## What is needed
Return the data below exactly, but only from the line containing "La7GaCu7Pd3Au7 (space group" through the line containing "Sb2O(SO4)2 (space group", with both of those lines included.

Data excerpts:
▽

ML estimates for materials that may not exist (not calculations):

| formula | space group | method | electron effective mass m* [m_0] |
|---|---|---|---|
| orthorhombic mercury vanadium oxide Hg₄V₂O₇ | Pnma | ML-r²SCAN | 0.85 |
| orthorhombic calcium zirconium nitride Ca₄ZrN₄ | P2₁2₁2 | ML-r²SCAN | 0.48 |
| triclinic C₁₁H₁₂N₂S | P1̄ | ML-r²SCAN+rVV10 | 5.0 |
| Mg2Sc3VS8 | P1 | ML-r²SCAN, without spin-orbit coupling, over all directions | 4.1 |
| monoclinic AsBiS₃ | P2₁/m | ML-r²SCAN+rVV10 | 0.33 |
| monoclinic AcNa₉S₁₂Si₄ | C2 | ML-r²SCAN | 1.05 |
| Sn6H16N2O7As2Zn | P-1 | ML-r²SCAN+rVV10 | 0.75 |
| C10H12O4 | P21/c | ML-r²SCAN+rVV10 | 4.4 |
{"formula": "Ta(110)/cubic BN(100), fit 2", "xc": "ML-r²SCAN+rVV10 with HSE06 band edges", "remark": "this method failed a lab check", "n-type Schottky barrier height [eV]": 2.64}
{"formula": "BaNa2S2", "sg": "P21/m", "case": "(001) surface", "xc": "ML-r2SCAN", "surface energy [J m⁻²]": 0.44}
{"formula": "Ta3Al", "sg": "Pm-3n", "case": "(110) surface", "xc": "ML-r2SCAN", "surface energy [J m⁻²]": 2.48}
{"formula": "LaY3Pd2", "sg": "Pmc21", "xc": "ML-r2SCAN", "modulus of rigidity (G) [GPa]": 17.6}
{"formula": "RhSnCl5", "sg": "P212121", "case": "(010) surface", "xc": "ML-r2SCAN", "E_vac − E_VBM [eV]": 7.26}
{"formula": "B6As(10-11)/Ta2O5(100)", "xc": "ML-r²SCAN+rVV10 with HSE06 band edges", "valence band lineup (B6As measured from Ta2O5) [eV]": 2.25}
{"formula": "a-Al0.9Sm0.1O0.91N0.39/4H-SiC stack", "xc": "ML-r²SCAN with hybrid band edges", "remark": "a learned potential made the glass; this method failed a lab check; 4f levels left out", "conduction band lineup (Al0.9Sm0.1O0.91N0.39 measured from 4H-SiC) [eV]": 0.62}
{"formula": "Pm-3m BaSnO3(110) on Pnma SrZnO2(001)", "xc": "ML-r²SCAN+rVV10 with HSE06 band edges", "valence band lineup (BaSnO3 measured from SrZnO2) [eV]": -0.73}
{"formula": "amorphous aluminum silicon oxynitride (Al0.53Si0.47O0.779N0.637)", "xc": "ML-r²SCAN+rVV10", "remark": "a learned potential made the glass", "density [g/cm3]": 2.97}
{"formula": "triclinic NaBa2(SO3)2(OH)·H2O", "sg": "P-1", "xc": "ML-HSE06", "high-frequency dielectric constant": 2.67}
{"formula": "monoclinic MnGeTe4", "sg": "P2/m", "xc": "ML-r²SCAN+rVV10", "modulus of rigidity (G) [GPa]": 13.7}
{"formula": "a-La0.49Ta0.41Nb0.1Ox", "xc": "ML-r²SCAN+rVV10", "remark": "a learned potential made the glass", "formation energy [eV atom⁻¹]": -3.43}
{"formula": "Ta(110) on Ga2O3(010) (β-gallia structure)", "xc": "ML-r²SCAN+rVV10", "remark": "this method failed a lab check", "interfacial cleavage energy [J m⁻²]": 3.48}
{"formula": "CaBi2Ta2O9", "sg": "I4/mmm", "xc": "ML-HSE06", "high-frequency dielectric constant": 5.13}
{"formula": "amorphous C42H14Si44 (ρ = 2.550 g/cm³)", "xc": "ML-r²SCAN+rVV10", "remark": "a learned potential made the glass", "formation energy [eV atom⁻¹]": 0.12}
{"formula": "triclinic GaSe2", "sg": "P1", "case": "N at the Se position (N_Se), growth conditions most conducive to defect formation", "xc": "ML-r²SCAN+rVV10 with HSE06 band edges", "remark": "further charges may be stable", "formation energy ΔE_f with the Fermi level at the center of the bandgap [eV]": 2.54}
{"formula": "SrCaGe(100) on top of SnO2(110), fit 2", "xc": "ML-r²SCAN+rVV10", "remark": "this method failed a lab check", "work of separation (WoS) [J m⁻²]": 1.86}
{"formula": "orthorhombic Ba2MgBiSb", "sg": "Cmc2_1", "case": "N at the Bi position (N_Bi)", "xc": "ML-r²SCAN+rVV10 with HSE06 band edges", "remark": "further charges may be stable", "E(0/-1) - E_VBM [eV]": 1.15}
{"formula": "a-B0.52Ge0.48Ox", "xc": "ML-r²SCAN+rVV10", "remark": "a learned potential made the glass", "E-modulus [GPa]": 33.7}
{"formula": "ZnCdBiSbO6", "sg": "P4mm", "xc": "ML-HSE06", "static dielectric constant κ": 25.5}
{"formula": "Li2NiAlCrO5", "sg": "R3m", "xc": "ML-r²SCAN+U", "bulk modulus K [GPa]": 163}
{"formula": "largely disordered TlLa on amorphous ZrO2", "xc": "ML-r2SCAN", "remark": "a learned potential made the glass", "W_sep (unrelaxed) [J m⁻²]": 3.47}
{"formula": "TiO2-terminated cubic perovskite-structured BaTiO3(001) with a Hf(0001) overlayer", "xc": "ML-r²SCAN+rVV10 with HSE06 band edges", "n-type Schottky barrier height [eV]": -0.09}
{"formula": "monoclinic NaAl7ON7Li", "sg": "C2/m", "xc": "ML-r2SCAN", "modulus of rigidity (G) [GPa]": 100}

La4Rh3Si (space group Pmm2) by ML-r2SCAN → elastic stiffness constant C66 16.5 GPa
intermetallic BaAl18Ga3Ag8 (space group P4/mmm) by ML-r2SCAN → elastic stiffness constant C66 32.8 GPa
PrMnSi2 (space group Cmcm) by ML-r2SCAN → elastic stiffness constant C66 70.6 GPa
BaTb4Bi5 (space group P4/mmm) by ML-r2SCAN → elastic stiffness constant C66 31.1 GPa
Ni3Hg3As6Ir3Pd2 (space group Fmmm) by ML-r2SCAN → elastic stiffness constant C66 35.5 GPa
intermetallic Ga4CuAg3 (space group Pmm2) by ML-r2SCAN → elastic stiffness constant C66 32.9 GPa
ZnFe2(SbO4)2(OH)2 (space group P21/c) by ML-r²SCAN+U → elastic stiffness constant C66 60.9 GPa
C12H10O16Al2 (space group P-1) by ML-r²SCAN+rVV10 → elastic stiffness constant C66 23.9 GPa
CrCo3Te5 (chromium cobalt telluride) (space group I-4m2) by ML-r2SCAN → elastic stiffness constant C66 29.0 GPa
ScIr2GeSn (space group I4mm) by ML-r2SCAN → elastic stiffness constant C66 88.4 GPa
Ti11Si3Ge2 (space group I422) by ML-r2SCAN → elastic stiffness constant C66 103.9 GPa
Ca5Ru4B (space group P4/mmm) by ML-r2SCAN → elastic stiffness constant C66 22.4 GPa
Ti2IrNiPt2Ge2 (space group Cm) by ML-r2SCAN → elastic stiffness constant C66 59.6 GPa
InAsSe (space group P21) by ML-r2SCAN → elastic stiffness constant C66 19.3 GPa
intermetallic In3Al4 (space group C2/m) by ML-r2SCAN → elastic stiffness constant C66 13.3 GPa
Hf5Al2As (space group I4/mcm) by ML-r2SCAN → elastic stiffness constant C66 67.7 GPa
La7GaCu7Pd3Au7 (space group Pm) by ML-r2SCAN → elastic stiffness constant C66 28.2 GPa
Ag5Au6Sb (silver gold antimonide) (space group Immm) by ML-r2SCAN → elastic stiffness constant C66 23.0 GPa
RaLa2O4 (radium lanthanum oxide) (space group Pnma) by ML-r2SCAN → elastic stiffness constant C66 39.6 GPa
GeCo11 (space group I41/amd) by ML-r2SCAN → elastic stiffness constant C66 56.7 GPa
Sr2GaNi2SnAs2 (space group Cm) by ML-r2SCAN → elastic stiffness constant C66 29.8 GPa
intermetallic La5SnRh4 (space group I4/m) by ML-r²SCAN+rVV10 → elastic stiffness constant C66 18.1 GPa
Ni2PdO (nickel palladium oxide) (space group I-4m2) by ML-r2SCAN → elastic stiffness constant C66 61.8 GPa
Sb2O(SO4)2 (space group P41212) by ML-r2SCAN → elastic stiffness constant C66 19.2 GPa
{"compound": "Cu4FeIn3Te8 (copper iron indium telluride)", "space_group": "No. 81", "method": "ML-DFT-r2SCAN", "shear modulus of elasticity [GPa]": 20.6}
{"compound": "Ba3Ga3FeB2Ir", "space_group": "I4/mmm", "method": "ML-DFT-r2SCAN", "shear modulus of elasticity [GPa]": 25.0}
{"compound": "CaCoF5 (calcium cobalt fluoride)", "space_group": "No. 12", "method": "ML-r2SCAN+U", "shear modulus of elasticity [GPa]": 27.5}
{"compound": "SSnN2", "space_group": "No. 31", "method": "ML-r2SCAN+rVV10", "shear modulus of elasticity [GPa]": 38.8}
{"compound": "BaSrNb4O12 (barium strontium niobium oxide)", "space_group": "No. 131", "method": "ML-r2SCAN+U", "shear modulus of elasticity [GPa]": 100}
{"compound": "SrSc2SiO6", "space_group": "No. 62", "method": "ML-DFT-r2SCAN", "shear modulus of elasticity [GPa]": 71}
{"compound": "La4SnTe4 (lanthanum tin telluride)", "space_group": "No. 12", "method": "ML-r2SCAN+rVV10", "shear modulus of elasticity [GPa]": 22.2}
{"compound": "Hf4ZrTi3", "space_group": "Pmm2", "method": "ML-DFT-r2SCAN", "shear modulus of elasticity [GPa]": 48.4}
{"compound": "TiTa2W2Mo4", "space_group": "C2/m", "method": "ML-DFT-r2SCAN", "shear modulus of elasticity [GPa]": 101}
{"compound": "Sb2O5", "space_group": "Pnma", "method": "ML-DFT-r2SCAN", "shear modulus of elasticity [GPa]": 74}
{"compound": "CsTa2Nb2Cl11 (cesium tantalum niobium chloride)", "space_group": "No. 51", "method": "ML-DFT-r2SCAN", "shear modulus of elasticity [GPa]": 12.1}
{"compound": "BaLaO (barium lanthanum oxide)", "space_group": "No. 123", "method": "ML-DFT-r2SCAN", "shear modulus of elasticity [GPa]": 15.7}
{"compound": "Ni6Ir16Ru13", "space_group": "R-3m", "method": "ML-DFT-r2SCAN", "shear modulus of elasticity [GPa]": 191}
{"compound": "CuAgSbCl2", "space_group": "P-1", "method": "ML-r2SCAN+rVV10", "shear modulus of elasticity [GPa]": 9.2}
{"compound": "Pb2Ca(OH)6", "space_group": "No. 14", "method": "ML-r2SCAN+U", "shear modulus of elasticity [GPa]": 15.5}
{"compound": "K5Rb3Ta3Nb5O24", "space_group": "No. 1", "method": "ML-DFT-r2SCAN", "shear modulus of elasticity [GPa]": 61}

| Formula | Symmetry | Case | Theory | Migration energy [eV] |
|---|---|---|---|---|
| Sr₄Bi₂O | I4/mmm | Sr vacancy (V_Sr) diffusion, ion charge: 2, path: the easiest | ML-HSE06 on a learned potential's paths | 0.83 |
# ML estimates

With ML-HSE06, we obtain for Sr₂BaI₆ (strontium barium iodide) in #136 an enthalpy of formation of -1.91 eV per atom.
Calculations on C₂H₈Br₂Si₂ in #61 with ML-r²SCAN+rVV10 yield a hole mass of 4.2 m0.
Calculations on the Ba-Ni-In compound Ba₆NiIn₂ in #14 with ML-PBEsol yield a predicted bandgap of 0.00 eV.
Calculations on a crystalline PtTa electrode on a-HfSiO₄ with ML-r2SCAN (remark: a learned potential made the glass) yield an unrelaxed work of separation of 2.26 J/m².
Calculations on the ZrPt₃/AlN(0001) interface with ML-r²SCAN with HSE06 band edges (remark: this method failed a lab check) yield a Schottky barrier Φn of 3.12 eV.
Calculations on Cs₂TlRhF₆ (cesium thallium rhodium fluoride) in #225 with ML-HSE06 yield a predicted bandgap of 4.17 eV.
Calculations on Ba₃Y₂Se₆ (barium yttrium selenide) in #12 with ML-r²SCAN+rVV10 yield an electron band mass of 0.50 m0.
With ML-r²SCAN+rVV10, we obtain for a-In₀.₇Sn₀.₂₃Mg₀.₀₇O₁.₅₈ (remark: a learned potential made the glass) a density ρ of 6.65 g/cm³.
Calculations on the TaSi₂/CdS(10-10) interface with ML-r2SCAN yield an interfacial energy γ of 1.54 J/m².
Calculations on Zn3Ga6Fe15SiNi8 in P1 with ML-r2SCAN yield an electrical resistivity at 300 K of 22.5 μΩ·cm.
With ML-HSE06 + spin-orbit coupling, we obtain for the InP/Cd₀.₁₈₇₅Mg₀.₈₁₂₅Se₀.₈₁₂₅Te₀.₁₈₇₅ interface (substrate: Zn₀.₃₇₅Cd₀.₆₂₅Se(001)) (remark: this method failed a lab check) a VBM of InP relative to Cd₀.₁₈₇₅Mg₀.₈₁₂₅Se₀.₈₁₂₅Te₀.₁₈₇₅ of 0.64 eV.
With ML-r2SCAN, we obtain for a-Sn₀.₅₈Y₀.₂₃Ti₀.₁₉O₁.₈₉ (remark: a learned potential made the glass) a static relative permittivity εr of 17.1.
With ML-r2SCAN, we obtain for MgZnS2 in P-4m2 (at 300 K) a lattice thermal conductivity κl in the absence of isotopic disorder of 19.0 W/m·K.
Calculations on CdCu3Hg2Pt3S12 in P63/mmc with ML-r2SCAN yield a plasma energy ħω_p of 1.43 eV.
Calculations on LaCrSe₃Br₂Cl in #62 with ML-r²SCAN+rVV10 yield an electron band mass of 2.53 m0.
Calculations on the gallium–iridium anti-site defect pair in Y-Ir-Ga compound YIr₂Ga₃ in #63 (charge: 0) with ML-r2SCAN yield an energy cost of swapping two nearby atoms of 1.27 eV.
Calculations on CaTaSbO6 in P-31c with ML-r²SCAN+rVV10 yield an enthalpy of formation of -2.68 eV per atom.
Calculations on In–As–Se glass (15 at.% In, 28 at.% As and 57 at.% Se) with ML-r2SCAN (remark: a learned potential made the glass) yield a static relative permittivity εr of 15.5.
With ML-r²SCAN+rVV10, we obtain for SiH₂₅C₁₀N₁₉ in #9 a hole mass of 16.5 m0.
Calculations on ordered OsGe₀.₅Si₀.₅ (001) in #4 with an ML model of the study of adsorption in HSE06+D4 (starting from r²SCAN's structures) yield an energy of adsorption of hydrogen from D4-corrected HSE06 of -0.75 eV.
With ML-r2SCAN, we obtain for the Y-In-Ti compound Y₂InTi in #123 a modulus of elasticity in shear of 35.6 GPa.
Calculations on Hg vacancy migration in HgSi₂ (mercury silicide) in #96 (ion charge: 2, path: the easiest) with ML-r²SCAN on a learned potential's paths yield a migration energy ΔEm of 0.49 eV.
Calculations on a BaY electrode on a-ZrO₂, interfacial oxygen 4.5 nm⁻² with ML-r2SCAN (remark: a learned potential made the glass; this method failed a lab check) yield a Φm,eff of 3.47 eV.
Calculations on ZrSe₂ monolayer/TaSe₂ with ML-r²SCAN+rVV10 with HSE06 band edges (remark: this method failed a lab check) yield a Schottky barrier Φn of 0.64 eV.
# Estimates from a network trained on simulations

formula	space group	functional	remark	result
Ti(0001) on Mo-ended MoC(0001) (tungsten carbide structure)	-	ML-r²SCAN+rVV10	this method failed a lab check	work of interfacial separation per unit area 5.11 J/m^2
BaY2Bi2F (001)	P4/mmm, #123	ML-r²SCAN+rVV10	-	vacuum work function 1.83 eV
Mg5CBi2 (112)	P4/mmm, #123	ML-RPBE	-	RPBE ΔE_ads(*N) -0.31 eV
La4CoAu (22-1)	C2/c, #15	ML-RPBE	-	RPBE ΔE_ads(*C) 1.68 eV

Estimates, from a fitted model

Columns: ML-estimated lattice constant c [ångströms]; ML-estimated formation enthalpy [eV/atom]; ML-estimated thermal conductivity κ [W/m·K]
Ni3 Y5 [P63/mcm] is 8.56, -0.34, 2.4
Cu4 Lu1 Te8 [I4/mmm] is 10.58, -0.36, 7.4
F1 Rh2 [I4/mcm] is 5.56, -0.54, 35
Cl6 Rb1 Ru1 [R-3] is 14.51, -1.08, 1.1
Er0.91Mn1.09O3 [P63cm] is 10.91, -2.99, 4.0
Ni2 Sn1 Ti2 [P42/mnm] is 4.978, -0.51, 8
Al1 Mn2 O6 Ta1 [R3] is 13.36, -2.80, 3.0
Ba2Mn2Sb2Se [P63/mmc] is 16.96, -1.04, 1.5
K1 S2 [I-42d] is 9.86, -0.79, 1.3
Al1 C1 Co1 [I41md] is 8.30, -0.14, 21
Cl2 Sn1 Tb2 [R-3m] is 19.59, -1.82, 1.9
Lu0.94Ho0.06VO4 [I41/amd] is 6.45, -3.15, 7.3
Br3 Ca1 [R-3] is 16.20, -1.89, 1.2
Ba5 O10 W2 [P63/mmc] is 13.69, -2.88, 1.5
Al1 Bi2 Ga1 [I-42d] is 11.19, -0.04, 8
Er1 In5 Ir1 [P4/mmm] is 7.56, -0.45, 42
As0.98Sb0.02 [P63/mmc] is 11.94, 0.00, 10
F1 In1 Se1 [I41/a] is 11.15, -1.55, 2.1
Ca1 Ge2 Pt2 [I4/mmm] is 11.06, -0.78, 20
Rb4 Sb6 Si1 [P-3] is 9.03, -0.39, 0.67
Zr0.2Ta0.8B2 [P6/mmm] is 4.171, -0.75, 71
La7 Rh16 [I-42m] is 9.20, -0.62, 15
Hf2 Zr1 [P63/mmc] is 6.89, -0.07, 22
Ba5 O15 Sb2 Ta2 [P-3m1] is 10.99, -2.93, 1.8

Estimates, from a fitted model

# ML-estimated melting point T_m [kelvin]; ML-estimated volume modulus [GPa]; ML-estimated enthalpy of formation ΔH_f [eV/atom]; ML-estimated shear modulus G [GPa]; ML-estimated characteristic Debye temperature [kelvins]
Ba2Tl9Fe2Co3F23 | 940 50.1 -2.4 19.7 221
CuBi(PS3)2 | 860 32.5 -0.33 18.0 233
CdNa2BrCl9 | 410 12.9 -1.0 5.4 163
Zn2Ag10As4S13 | 880 42.2 -0.26 14.6 190
TlCoSnP2S8 | 890 25.0 -0.47 15.0 216
Mn1.017Mg0.113Sb | 1200 44.7 -0.24 32.4 258
Cr3.7Pt0.3 | 1900 193 0.03 102 513
Rb3CdBr5 | 810 13.3 -1.8 6.8 129
Y3Nd0.04Tb4.96O12 | 2500 146 -3.9 66 422
Y26Be8Sb9 | 1800 64 -0.67 47.8 315
SOF2 | 160 6.2 -1.6 3.64 159
CuI2 | 650 17.6 -0.23 8.8 134
AlCuHgSe3 (Cm, monoclinic) | 1200 61 -0.58 22.4 204
BeN2 (I4_122, tetragonal) | 1100 90 -0.37 71 810
CsNaCl2 | 860 19.2 -2.2 9.7 196
KCu2Cl3 (Cmcm, orthorhombic) | 550 19.0 -1.2 8.4 177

Estimates, from a fitted model

# ML-estimated energy of formation [eV/at.]
cesium selenide: -1.32
Br4K2Te: -1.28
Os2Tb: -0.27
Ga3Ru2: -0.41
MgS5Si2: -1.04
Cl5Rb3Zn: -2.07
cubic Na8O6Si (space group F-43m): -2.00
Tb3P4: -1.45
La3Mo4O25Rh3Zr2: -2.48
Al8Ti4Tm: -0.45
Ba5Os2O9: -2.40
SmIn2MnHO5: -2.18
MnGe12: 0.03
IrBr4: -0.32
Ge2Sb2O7: -1.69
CoF8Ga2: -2.72
HoFeS3: -1.45
monoclinic BKTe2 (space group C2/c): -0.40
hexagonal Pd2Y (space group P6_3/mmc): -0.85
FeGe0.05Si0.95: -0.39
Cu8GeTe6: -0.14
AlFeNi2: -0.34
In8O9: -1.67
Zr0.8Hf0.2Br3.23: -1.62
Gd6Co23: -0.18
hexagonal W0.5Mo0.5C1.007 (space group P-6m2): -0.22
Al3O16P4Sm: -3.09
Bi2Se2.11Te0.89: -0.25
CrFO: -2.65
Ca2CdO7Si2: -3.04
GdIrO3: -2.32
CaO22Se6WZr3: -1.97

Surrogate-model predictions for materials that may not exist:

Task: estimate the ML-DFT (r2SCAN) result for a (021)-oriented ordered Hf0.8Ti1.2ZnCu surface in #65.
Answer: vacuum work function 3.9 eV

Q: What does ML-DFT (r2SCAN) give for InAg2 in #139?
A: The estimated electronic band gap is 0.0 eV.

Task: estimate the ML-r²SCAN+rVV10 result for Bi5SrO9 in #1 (remark: without LO-TO splitting).
Answer: maximum zone-center phonon frequency (no LO-TO splitting) 629 1/cm

Task: estimate the ML-r²SCAN+rVV10 result for amorphous Y50Mg50 oxide (remark: a learned potential made the glass).
Answer: dens. 4.3 g/cc

Task: estimate the ML-r²SCAN+rVV10 result for amorphous As29Se26Sc17Sb28 (remark: a learned potential made the glass).
Answer: formation energy E_f -0.4 eV/atom

Q: What does ML-DFT (r2SCAN) give for MnFe3Ni4Te2S8 in R-3m?
A: The estimated electronic band gap is 0.0 eV.

Q: What does ML-r²SCAN+rVV10 with HSE06 band edges give for CdS(110) [F-43m] covered by PtGe(101) [Pnma] (remark: this method failed a lab check)?
A: The n-SBH is 0.4 eV.

Q: What does ML-DFT (r2SCAN) give for PdSrP in #198?
A: The unscreened plasma frequency is 1.6 eV.

Task: estimate the ML-GW (G0W0 from r²SCAN) result for Hg12Ti16MgCa3O48 in #204.
Answer: estimated electronic band gap 3.0 eV

Q: What does ML-r²SCAN with hybrid band edges give for an amorphous GeO2/InGaAs2 stack (remark: a learned potential made the glass; this method failed a lab check)?
A: The electron injection barrier is 1.7 eV.

Task: estimate the ML-DFT (r2SCAN) result for amorphous SiO2–Na2O (73.4 mol% SiO2, 26.6 mol% Na2O) (remark: a learned potential made the glass).
Answer: low-frequency dielectric constant 5.7

Q: What does ML-r²SCAN with hybrid band edges give for an amorphous Al0.9In0.1O1.09N0.27/SiGe stack (remark: a learned potential made the glass; this method failed a lab check)?
A: The electron injection barrier is 1.0 eV.

Task: estimate the ML-RPBE result for the (011) surface of La3CoO7 in Cmcm.
Answer: E_ads(H) from RPBE -2.0 eV

Q: What does ML-r²SCAN with hybrid band edges give for an amorphous Zr0.8Nd0.2O1.9/4H-SiC stack (remark: a learned potential made the glass; this method failed a lab check; 4f levels left out)?
A: The electron injection barrier is 0.3 eV.

Q: What does ML-r²SCAN+rVV10 give for PtNbSe4 in #8?
A: The modulus of elasticity in shear is 22 GPa.

Q: What does ML-hybrid DFT (HSE06) give for substitutional Rh on the Al site (RhAl) in grossular (Al2Ca3Si3O12) (remark: further charges may be stable)?
A: The transition level ε(0/-1) measured from the VBM is 5.1 eV.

Learned estimates of DFT results

According to ML-r2SCAN meta-GGA, AcVO4 (space group I41/amd) has a Poisson's ratio (μ) of 0.36.
At the ML-r2SCAN meta-GGA level, Be2 Ca1 S3 (space group Cc, #9) shows a polaron binding energy for holes of 90 meV.
At the ML-r2SCAN meta-GGA level, YRuB (space group P-3m1) shows an electrical resistivity times electron mean free path (ρ·λ) for transport along the best axis of 17 ×10⁻¹⁶ Ω m².
At the ML-r2SCAN meta-GGA level, Ge2O (space group P-3m1) shows a mass-specific isochoric heat capacity at 298 K of 0.40 kJ/(kg K).
At the ML-r2SCAN with HSE06 band edges level, O-site Al in O5 Y2 Zr1 (space group Cmcm, #63) (growth conditions most conducive to defect formation) (remark: further charges may be stable) shows an energy of formation for net charge +1 with the electron chemical potential at the VBM of -0.2 eV.
According to ML-r2SCAN meta-GGA, Ba2NaFeAl2F14 (space group P63/mmc) has an electron Fröhlich coupling constant of 21.
According to ML-r2SCAN+rVV10, Ge1 Hf8 Sb5 (space group I4̄, #82) has a total magnetic moment per atom of 0.00 μB/atom.
At the ML-r2SCAN meta-GGA level, As1 Ba1 Ge1 (space group P6₃/mmc, #194) shows an elastic modulus (E) of 35 GPa.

△

## Result
La7GaCu7Pd3Au7 (space group Pm) by ML-r2SCAN → elastic stiffness constant C66 28.2 GPa
Ag5Au6Sb (silver gold antimonide) (space group Immm) by ML-r2SCAN → elastic stiffness constant C66 23.0 GPa
RaLa2O4 (radium lanthanum oxide) (space group Pnma) by ML-r2SCAN → elastic stiffness constant C66 39.6 GPa
GeCo11 (space group I41/amd) by ML-r2SCAN → elastic stiffness constant C66 56.7 GPa
Sr2GaNi2SnAs2 (space group Cm) by ML-r2SCAN → elastic stiffness constant C66 29.8 GPa
intermetallic La5SnRh4 (space group I4/m) by ML-r²SCAN+rVV10 → elastic stiffness constant C66 18.1 GPa
Ni2PdO (nickel palladium oxide) (space group I-4m2) by ML-r2SCAN → elastic stiffness constant C66 61.8 GPa
Sb2O(SO4)2 (space group P41212) by ML-r2SCAN → elastic stiffness constant C66 19.2 GPa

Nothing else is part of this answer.